Copy the records below in full, changing no character.

Stored data
◇ ◇ ◇
{"compound": "SnCdAsP", "space_group": "I2₁2₁2₁", "method": "r2SCAN+rVV10", "shear modulus [GPa]": 28, "Young's modulus [GPa]": 73}
{"compound": "Ni7Pd", "space_group": "Fm-3m", "method": "r²SCAN", "shear modulus [GPa]": 94, "Young's modulus [GPa]": 243}
{"compound": "Ta₂ZrB₄", "space_group": "Immm", "method": "r²SCAN", "shear modulus [GPa]": 230, "Young's modulus [GPa]": 540}
{"compound": "HfSc₃O₆", "space_group": "P2₁/m", "method": "r²SCAN", "shear modulus [GPa]": 94, "Young's modulus [GPa]": 244}
{"compound": "PbNb2O6", "space_group": "C2/c", "method": "r²SCAN", "shear modulus [GPa]": 53, "Young's modulus [GPa]": 137, "expt.": "PbNb2O6 (phase not stated): Young's modulus 29 GPa (298 K, poled ceramic, constant field)"}
{"compound": "Bi₃Sr₂", "space_group": "Pnna", "method": "r²SCAN", "shear modulus [GPa]": 17, "Young's modulus [GPa]": 44}
{"compound": "Ba3MgRu2O9", "space_group": "P63/mmc", "method": "r²SCAN", "shear modulus [GPa]": 62, "Young's modulus [GPa]": 158}
{"compound": "In₃Y₆O₂", "space_group": "I4/mmm", "method": "r2SCAN+rVV10", "shear modulus [GPa]": 34, "Young's modulus [GPa]": 88}
{"compound": "C4N6", "space_group": "Cmce", "method": "r2SCAN+rVV10", "shear modulus [GPa]": 6, "Young's modulus [GPa]": 16}
{"compound": "Al₂Se₂S", "space_group": "Imm2", "method": "r2SCAN+rVV10", "shear modulus [GPa]": 23, "Young's modulus [GPa]": 58}
{"compound": "Sn₃Mn", "space_group": "P-1", "method": "r²SCAN", "shear modulus [GPa]": 17, "Young's modulus [GPa]": 45}
{"compound": "CaNi2Si", "space_group": "P63/mmc", "method": "LDA", "shear modulus [GPa]": 46, "Young's modulus [GPa]": 118}
{"compound": "HfLa₂O₅", "space_group": "Pnma", "method": "r²SCAN", "shear modulus [GPa]": 55, "Young's modulus [GPa]": 143}
{"compound": "CuPt-ordered In₀.₅Ga₀.₅P", "space_group": "R3m", "method": "r²SCAN", "shear modulus [GPa]": 43, "Young's modulus [GPa]": 108}
{"compound": "AuNiRb₂O₄", "space_group": "Amm2", "method": "r²SCAN", "shear modulus [GPa]": 15, "Young's modulus [GPa]": 39}
{"compound": "AlTa₆Sb", "space_group": "Pm-3", "method": "r²SCAN", "shear modulus [GPa]": 52, "Young's modulus [GPa]": 143}
{"compound": "V₂Cu₂CaO₈", "space_group": "P2₁/c", "method": "r2SCAN+U", "shear modulus [GPa]": 31, "Young's modulus [GPa]": 83}
{"compound": "Cd₃Au₂K", "space_group": "C2/m", "method": "r²SCAN", "shear modulus [GPa]": 8, "Young's modulus [GPa]": 23}
{"compound": "Ni₄Th₃Si₄", "space_group": "Immm", "method": "r²SCAN", "shear modulus [GPa]": 68, "Young's modulus [GPa]": 176}
{"compound": "ordered SnTe₀.₈₇₅S₀.₁₂₅", "space_group": "R3m", "method": "r2SCAN+rVV10", "shear modulus [GPa]": 24, "Young's modulus [GPa]": 59}
{"compound": "TlIn5Se7", "space_group": "P21/m", "method": "r2SCAN+rVV10", "shear modulus [GPa]": 22, "Young's modulus [GPa]": 56}
{"compound": "Ta3O8", "space_group": "Pmma", "method": "r²SCAN", "shear modulus [GPa]": 79, "Young's modulus [GPa]": 209}
{"compound": "Ga₂Ni₂Sr", "space_group": "I4/mmm", "method": "r²SCAN", "shear modulus [GPa]": 19, "Young's modulus [GPa]": 51}
{"compound": "Zn2GeSiN4", "space_group": "P21", "method": "r²SCAN", "shear modulus [GPa]": 114, "Young's modulus [GPa]": 288}
{"compound": "La3YO6", "space_group": "R-3", "method": "r2SCAN+rVV10", "shear modulus [GPa]": 45, "Young's modulus [GPa]": 121}
{"compound": "Y₈Si₁₁", "space_group": "Imm2", "method": "r²SCAN", "shear modulus [GPa]": 67, "Young's modulus [GPa]": 162}
{"compound": "UPt2Si", "space_group": "Pnma", "method": "r²SCAN", "shear modulus [GPa]": 46, "Young's modulus [GPa]": 126}
{"compound": "delafossite CuFeO2", "space_group": "R-3m", "method": "r²SCAN", "shear modulus [GPa]": 49, "Young's modulus [GPa]": 134}
{"compound": "K3InP2", "space_group": "Ibam", "method": "r²SCAN", "shear modulus [GPa]": 11, "Young's modulus [GPa]": 28}
{"compound": "SnSbSe₂Cl", "space_group": "C2/m", "method": "r2SCAN+rVV10", "shear modulus [GPa]": 14, "Young's modulus [GPa]": 36}
{"compound": "Rh₇Nb₃", "space_group": "Cmmm", "method": "r2SCAN+rVV10", "shear modulus [GPa]": 129, "Young's modulus [GPa]": 335}
{"compound": "Al₃Pd₄Mn", "space_group": "R-3m", "method": "r²SCAN", "shear modulus [GPa]": 52, "Young's modulus [GPa]": 141}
◇ ◇ ◇
■ EXERCISE RESULT
{"compound": "SnCdAsP", "space_group": "I2₁2₁2₁", "method": "r2SCAN+rVV10", "shear modulus [GPa]": 28, "Young's modulus [GPa]": 73}
{"compound": "Ni7Pd", "space_group": "Fm-3m", "method": "r²SCAN", "shear modulus [GPa]": 94, "Young's modulus [GPa]": 243}
{"compound": "Ta₂ZrB₄", "space_group": "Immm", "method": "r²SCAN", "shear modulus [GPa]": 230, "Young's modulus [GPa]": 540}
{"compound": "HfSc₃O₆", "space_group": "P2₁/m", "method": "r²SCAN", "shear modulus [GPa]": 94, "Young's modulus [GPa]": 244}
{"compound": "PbNb2O6", "space_group": "C2/c", "method": "r²SCAN", "shear modulus [GPa]": 53, "Young's modulus [GPa]": 137, "expt.": "PbNb2O6 (phase not stated): Young's modulus 29 GPa (298 K, poled ceramic, constant field)"}
{"compound": "Bi₃Sr₂", "space_group": "Pnna", "method": "r²SCAN", "shear modulus [GPa]": 17, "Young's modulus [GPa]": 44}
{"compound": "Ba3MgRu2O9", "space_group": "P63/mmc", "method": "r²SCAN", "shear modulus [GPa]": 62, "Young's modulus [GPa]": 158}
{"compound": "In₃Y₆O₂", "space_group": "I4/mmm", "method": "r2SCAN+rVV10", "shear modulus [GPa]": 34, "Young's modulus [GPa]": 88}
{"compound": "C4N6", "space_group": "Cmce", "method": "r2SCAN+rVV10", "shear modulus [GPa]": 6, "Young's modulus [GPa]": 16}
{"compound": "Al₂Se₂S", "space_group": "Imm2", "method": "r2SCAN+rVV10", "shear modulus [GPa]": 23, "Young's modulus [GPa]": 58}
{"compound": "Sn₃Mn", "space_group": "P-1", "method": "r²SCAN", "shear modulus [GPa]": 17, "Young's modulus [GPa]": 45}
{"compound": "CaNi2Si", "space_group": "P63/mmc", "method": "LDA", "shear modulus [GPa]": 46, "Young's modulus [GPa]": 118}
{"compound": "HfLa₂O₅", "space_group": "Pnma", "method": "r²SCAN", "shear modulus [GPa]": 55, "Young's modulus [GPa]": 143}
{"compound": "CuPt-ordered In₀.₅Ga₀.₅P", "space_group": "R3m", "method": "r²SCAN", "shear modulus [GPa]": 43, "Young's modulus [GPa]": 108}
{"compound": "AuNiRb₂O₄", "space_group": "Amm2", "method": "r²SCAN", "shear modulus [GPa]": 15, "Young's modulus [GPa]": 39}
{"compound": "AlTa₆Sb", "space_group": "Pm-3", "method": "r²SCAN", "shear modulus [GPa]": 52, "Young's modulus [GPa]": 143}
{"compound": "V₂Cu₂CaO₈", "space_group": "P2₁/c", "method": "r2SCAN+U", "shear modulus [GPa]": 31, "Young's modulus [GPa]": 83}
{"compound": "Cd₃Au₂K", "space_group": "C2/m", "method": "r²SCAN", "shear modulus [GPa]": 8, "Young's modulus [GPa]": 23}
{"compound": "Ni₄Th₃Si₄", "space_group": "Immm", "method": "r²SCAN", "shear modulus [GPa]": 68, "Young's modulus [GPa]": 176}
{"compound": "ordered SnTe₀.₈₇₅S₀.₁₂₅", "space_group": "R3m", "method": "r2SCAN+rVV10", "shear modulus [GPa]": 24, "Young's modulus [GPa]": 59}
{"compound": "TlIn5Se7", "space_group": "P21/m", "method": "r2SCAN+rVV10", "shear modulus [GPa]": 22, "Young's modulus [GPa]": 56}
{"compound": "Ta3O8", "space_group": "Pmma", "method": "r²SCAN", "shear modulus [GPa]": 79, "Young's modulus [GPa]": 209}
{"compound": "Ga₂Ni₂Sr", "space_group": "I4/mmm", "method": "r²SCAN", "shear modulus [GPa]": 19, "Young's modulus [GPa]": 51}
{"compound": "Zn2GeSiN4", "space_group": "P21", "method": "r²SCAN", "shear modulus [GPa]": 114, "Young's modulus [GPa]": 288}
{"compound": "La3YO6", "space_group": "R-3", "method": "r2SCAN+rVV10", "shear modulus [GPa]": 45, "Young's modulus [GPa]": 121}
{"compound": "Y₈Si₁₁", "space_group": "Imm2", "method": "r²SCAN", "shear modulus [GPa]": 67, "Young's modulus [GPa]": 162}
{"compound": "UPt2Si", "space_group": "Pnma", "method": "r²SCAN", "shear modulus [GPa]": 46, "Young's modulus [GPa]": 126}
{"compound": "delafossite CuFeO2", "space_group": "R-3m", "method": "r²SCAN", "shear modulus [GPa]": 49, "Young's modulus [GPa]": 134}
{"compound": "K3InP2", "space_group": "Ibam", "method": "r²SCAN", "shear modulus [GPa]": 11, "Young's modulus [GPa]": 28}
{"compound": "SnSbSe₂Cl", "space_group": "C2/m", "method": "r2SCAN+rVV10", "shear modulus [GPa]": 14, "Young's modulus [GPa]": 36}
{"compound": "Rh₇Nb₃", "space_group": "Cmmm", "method": "r2SCAN+rVV10", "shear modulus [GPa]": 129, "Young's modulus [GPa]": 335}
{"compound": "Al₃Pd₄Mn", "space_group": "R-3m", "method": "r²SCAN", "shear modulus [GPa]": 52, "Young's modulus [GPa]": 141}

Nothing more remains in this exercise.